▶ _EXERCISE DIRECTIONS_: Print each entry word for word.

GIVEN DATA START

Surrogate-model predictions for materials that may not exist.

Task: estimate the ML-r²SCAN result for a neutral missing lanthanum atom in In₄PdLa (Cmcm, #63) (La-rich).
Answer: defect formation enthalpy ΔHf 3.0 eV

Q: What does ML-r²SCAN give for a neutral missing strontium atom in Ga₂Sr₄O₇ (P2₁/c, #14) (Sr-rich)?
A: The defect formation enthalpy ΔHf is 8.5 eV.

Q: What does ML-r²SCAN give for a neutral O vacancy in NaSc2PO2 (Pna21) (O-rich)?
A: The defect formation enthalpy ΔHf is 6.7 eV.

Q: What does ML-r2SCAN+rVV10 give for a neutral missing platinum atom in PtLaSb₂ (P4/nmm, #129) (Pt-rich)?
A: The defect formation enthalpy ΔHf is 0.9 eV.

Task: estimate the ML-r²SCAN result for a neutral missing ruthenium atom in RuLaGe₂ (Cmcm, #63) (Ru-rich).
Answer: defect formation enthalpy ΔHf 1.3 eV

Q: What does ML-r²SCAN give for a neutral missing nitrogen atom in V₁₂CN₃ (C2/m, #12) (N-rich)?
A: The defect formation enthalpy ΔHf is 3.8 eV.

Task: estimate the ML-r²SCAN result for a neutral missing nitrogen atom in Pt₆Nb₂Ta₁₂YN₁₃ (C2/c, #15) (N-rich).
Answer: defect formation enthalpy ΔHf 1.7 eV

Task: estimate the ML-r²SCAN result for a neutral Ga vacancy in Ba5ZnGa2 (I4/mcm) (Ga-rich).
Answer: defect formation enthalpy ΔHf 1.0 eV

Task: estimate the ML-r²SCAN result for a neutral missing tellurium atom in InCuGeTe₄ (I4̄, #82) (Te-rich).
Answer: defect formation enthalpy ΔHf 1.6 eV

Q: What does ML-r²SCAN give for a neutral missing fluorine atom in sodium lutetium fluoride (C2/m, #12) (F-rich)?
A: The defect formation enthalpy ΔHf is 6.7 eV.

Q: What does ML-r²SCAN give for a neutral N vacancy in Zn3AsN (Pm-3m) (N-rich)?
A: The defect formation enthalpy ΔHf is 0.9 eV.

Task: estimate the ML-r²SCAN result for a neutral missing sulfur atom in Sr₄SiS₂ (Cmcm, #63) (S-rich).
Answer: defect formation enthalpy ΔHf 5.1 eV

Q: What does ML-r2SCAN+rVV10 give for a neutral missing selenium atom in Ag₃Pr₂CsSe₅ (Cmcm, #63) (Se-rich)?
A: The defect formation enthalpy ΔHf is 2.5 eV.

Q: What does ML-r²SCAN give for a neutral missing oxygen atom in PtPdBaO₆ (P312, #149) (O-rich)?
A: The defect formation enthalpy ΔHf is 1.2 eV.

Q: What does ML-r²SCAN give for a neutral missing oxygen atom in gallium phosphate (P3₁21, #152) (O-rich)?
A: The defect formation enthalpy ΔHf is 4.4 eV.

Task: estimate the ML-r2SCAN+rVV10 result for a neutral missing sulfur atom in Pb₈Mg₃CaS₁₂ (C2/m, #12) (S-rich).
Answer: defect formation enthalpy ΔHf 2.9 eV

Task: estimate the ML-r²SCAN result for a neutral Mn vacancy in La3MnSi5 (Imma) (Mn-rich).
Answer: defect formation enthalpy ΔHf 0.6 eV

Q: What does ML-r2SCAN+rVV10 give for a neutral Ra vacancy in RaNiS2 (Cmcm) (Ra-rich)?
A: The defect formation enthalpy ΔHf is 5.9 eV.

Q: What does ML-r2SCAN+rVV10 give for a neutral missing selenium atom in AlCdPSe (R3m, #160) (Se-rich)?
A: The defect formation enthalpy ΔHf is 2.5 eV.

Task: estimate the ML-r2SCAN+rVV10 result for a neutral missing magnesium atom in magnesium scandium sulfide (Pbam, #55) (Mg-rich).
Answer: defect formation enthalpy ΔHf 5.5 eV

Q: What does ML-r²SCAN give for a neutral Nb vacancy in Ti5Nb2Pt (I4/mmm) (Nb-rich)?
A: The defect formation enthalpy ΔHf is 2.1 eV.

Task: estimate the ML-r²SCAN result for a neutral missing niobium atom in Ir₂VNbCa (I4̄m2, #119) (Nb-rich).
Answer: defect formation enthalpy ΔHf 2.8 eV

Task: estimate the ML-r2SCAN+U result for a neutral missing oxygen atom in Mo₃Zr₅O₂₀ (P1, #1) (O-rich).
Answer: defect formation enthalpy ΔHf 1.1 eV

Q: What does ML-r2SCAN+U give for a neutral missing vanadium atom in V₂I₂ClF (Imm2, #44) (V-rich)?
A: The defect formation enthalpy ΔHf is 1.8 eV.

Q: What does ML-r²SCAN give for a neutral As vacancy in Ca2CdAs2 (Cmc21) (As-rich)?
A: The defect formation enthalpy ΔHf is 3.2 eV.

Q: What does ML-r²SCAN give for a neutral missing arsenic atom in Nb₃As₄ (P6₃/m, #176) (As-rich)?
A: The defect formation enthalpy ΔHf is 2.7 eV.

Task: estimate the ML-r²SCAN result for a neutral missing copper atom in AgCu₄Nd (F4̄3m, #216) (Cu-rich).
Answer: defect formation enthalpy ΔHf 0.9 eV

Task: estimate the ML-r²SCAN result for a neutral N vacancy in Sn4CN (P4/mmm) (N-rich).
Answer: defect formation enthalpy ΔHf 0.8 eV

Q: What does ML-r²SCAN give for a neutral missing gallium atom in Sn₂GaGe₂ (I4₁/amd, #141) (Ga-rich)?
A: The defect formation enthalpy ΔHf is 1.5 eV.

Q: What does ML-r²SCAN give for a neutral Sn vacancy in MnRh6Sn (P4/mmm) (Sn-rich)?
A: The defect formation enthalpy ΔHf is 3.2 eV.

Task: estimate the ML-r2SCAN+rVV10 result for a neutral missing selenium atom in SnAlSe (R3̄m, #166) (Se-rich).
Answer: defect formation enthalpy ΔHf 3.7 eV

Task: estimate the ML-r²SCAN result for a neutral Ba vacancy in Ba2Sr13 (P-1) (Ba-rich).
Answer: defect formation enthalpy ΔHf 0.9 eV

GIVEN DATA END

▶ _SOLUTION FOR THIS PROBLEM_:
Surrogate-model predictions for materials that may not exist.

Task: estimate the ML-r²SCAN result for a neutral missing lanthanum atom in In₄PdLa (Cmcm, #63) (La-rich).
Answer: defect formation enthalpy ΔHf 3.0 eV

Q: What does ML-r²SCAN give for a neutral missing strontium atom in Ga₂Sr₄O₇ (P2₁/c, #14) (Sr-rich)?
A: The defect formation enthalpy ΔHf is 8.5 eV.

Q: What does ML-r²SCAN give for a neutral O vacancy in NaSc2PO2 (Pna21) (O-rich)?
A: The defect formation enthalpy ΔHf is 6.7 eV.

Q: What does ML-r2SCAN+rVV10 give for a neutral missing platinum atom in PtLaSb₂ (P4/nmm, #129) (Pt-rich)?
A: The defect formation enthalpy ΔHf is 0.9 eV.

Task: estimate the ML-r²SCAN result for a neutral missing ruthenium atom in RuLaGe₂ (Cmcm, #63) (Ru-rich).
Answer: defect formation enthalpy ΔHf 1.3 eV

Q: What does ML-r²SCAN give for a neutral missing nitrogen atom in V₁₂CN₃ (C2/m, #12) (N-rich)?
A: The defect formation enthalpy ΔHf is 3.8 eV.

Task: estimate the ML-r²SCAN result for a neutral missing nitrogen atom in Pt₆Nb₂Ta₁₂YN₁₃ (C2/c, #15) (N-rich).
Answer: defect formation enthalpy ΔHf 1.7 eV

Task: estimate the ML-r²SCAN result for a neutral Ga vacancy in Ba5ZnGa2 (I4/mcm) (Ga-rich).
Answer: defect formation enthalpy ΔHf 1.0 eV

Task: estimate the ML-r²SCAN result for a neutral missing tellurium atom in InCuGeTe₄ (I4̄, #82) (Te-rich).
Answer: defect formation enthalpy ΔHf 1.6 eV

Q: What does ML-r²SCAN give for a neutral missing fluorine atom in sodium lutetium fluoride (C2/m, #12) (F-rich)?
A: The defect formation enthalpy ΔHf is 6.7 eV.

Q: What does ML-r²SCAN give for a neutral N vacancy in Zn3AsN (Pm-3m) (N-rich)?
A: The defect formation enthalpy ΔHf is 0.9 eV.

Task: estimate the ML-r²SCAN result for a neutral missing sulfur atom in Sr₄SiS₂ (Cmcm, #63) (S-rich).
Answer: defect formation enthalpy ΔHf 5.1 eV

Q: What does ML-r2SCAN+rVV10 give for a neutral missing selenium atom in Ag₃Pr₂CsSe₅ (Cmcm, #63) (Se-rich)?
A: The defect formation enthalpy ΔHf is 2.5 eV.

Q: What does ML-r²SCAN give for a neutral missing oxygen atom in PtPdBaO₆ (P312, #149) (O-rich)?
A: The defect formation enthalpy ΔHf is 1.2 eV.

Q: What does ML-r²SCAN give for a neutral missing oxygen atom in gallium phosphate (P3₁21, #152) (O-rich)?
A: The defect formation enthalpy ΔHf is 4.4 eV.

Task: estimate the ML-r2SCAN+rVV10 result for a neutral missing sulfur atom in Pb₈Mg₃CaS₁₂ (C2/m, #12) (S-rich).
Answer: defect formation enthalpy ΔHf 2.9 eV

Task: estimate the ML-r²SCAN result for a neutral Mn vacancy in La3MnSi5 (Imma) (Mn-rich).
Answer: defect formation enthalpy ΔHf 0.6 eV

Q: What does ML-r2SCAN+rVV10 give for a neutral Ra vacancy in RaNiS2 (Cmcm) (Ra-rich)?
A: The defect formation enthalpy ΔHf is 5.9 eV.

Q: What does ML-r2SCAN+rVV10 give for a neutral missing selenium atom in AlCdPSe (R3m, #160) (Se-rich)?
A: The defect formation enthalpy ΔHf is 2.5 eV.

Task: estimate the ML-r2SCAN+rVV10 result for a neutral missing magnesium atom in magnesium scandium sulfide (Pbam, #55) (Mg-rich).
Answer: defect formation enthalpy ΔHf 5.5 eV

Q: What does ML-r²SCAN give for a neutral Nb vacancy in Ti5Nb2Pt (I4/mmm) (Nb-rich)?
A: The defect formation enthalpy ΔHf is 2.1 eV.

Task: estimate the ML-r²SCAN result for a neutral missing niobium atom in Ir₂VNbCa (I4̄m2, #119) (Nb-rich).
Answer: defect formation enthalpy ΔHf 2.8 eV

Task: estimate the ML-r2SCAN+U result for a neutral missing oxygen atom in Mo₃Zr₅O₂₀ (P1, #1) (O-rich).
Answer: defect formation enthalpy ΔHf 1.1 eV

Q: What does ML-r2SCAN+U give for a neutral missing vanadium atom in V₂I₂ClF (Imm2, #44) (V-rich)?
A: The defect formation enthalpy ΔHf is 1.8 eV.

Q: What does ML-r²SCAN give for a neutral As vacancy in Ca2CdAs2 (Cmc21) (As-rich)?
A: The defect formation enthalpy ΔHf is 3.2 eV.

Q: What does ML-r²SCAN give for a neutral missing arsenic atom in Nb₃As₄ (P6₃/m, #176) (As-rich)?
A: The defect formation enthalpy ΔHf is 2.7 eV.

Task: estimate the ML-r²SCAN result for a neutral missing copper atom in AgCu₄Nd (F4̄3m, #216) (Cu-rich).
Answer: defect formation enthalpy ΔHf 0.9 eV

Task: estimate the ML-r²SCAN result for a neutral N vacancy in Sn4CN (P4/mmm) (N-rich).
Answer: defect formation enthalpy ΔHf 0.8 eV

Q: What does ML-r²SCAN give for a neutral missing gallium atom in Sn₂GaGe₂ (I4₁/amd, #141) (Ga-rich)?
A: The defect formation enthalpy ΔHf is 1.5 eV.

Q: What does ML-r²SCAN give for a neutral Sn vacancy in MnRh6Sn (P4/mmm) (Sn-rich)?
A: The defect formation enthalpy ΔHf is 3.2 eV.

Task: estimate the ML-r2SCAN+rVV10 result for a neutral missing selenium atom in SnAlSe (R3̄m, #166) (Se-rich).
Answer: defect formation enthalpy ΔHf 3.7 eV

Task: estimate the ML-r²SCAN result for a neutral Ba vacancy in Ba2Sr13 (P-1) (Ba-rich).
Answer: defect formation enthalpy ΔHf 0.9 eV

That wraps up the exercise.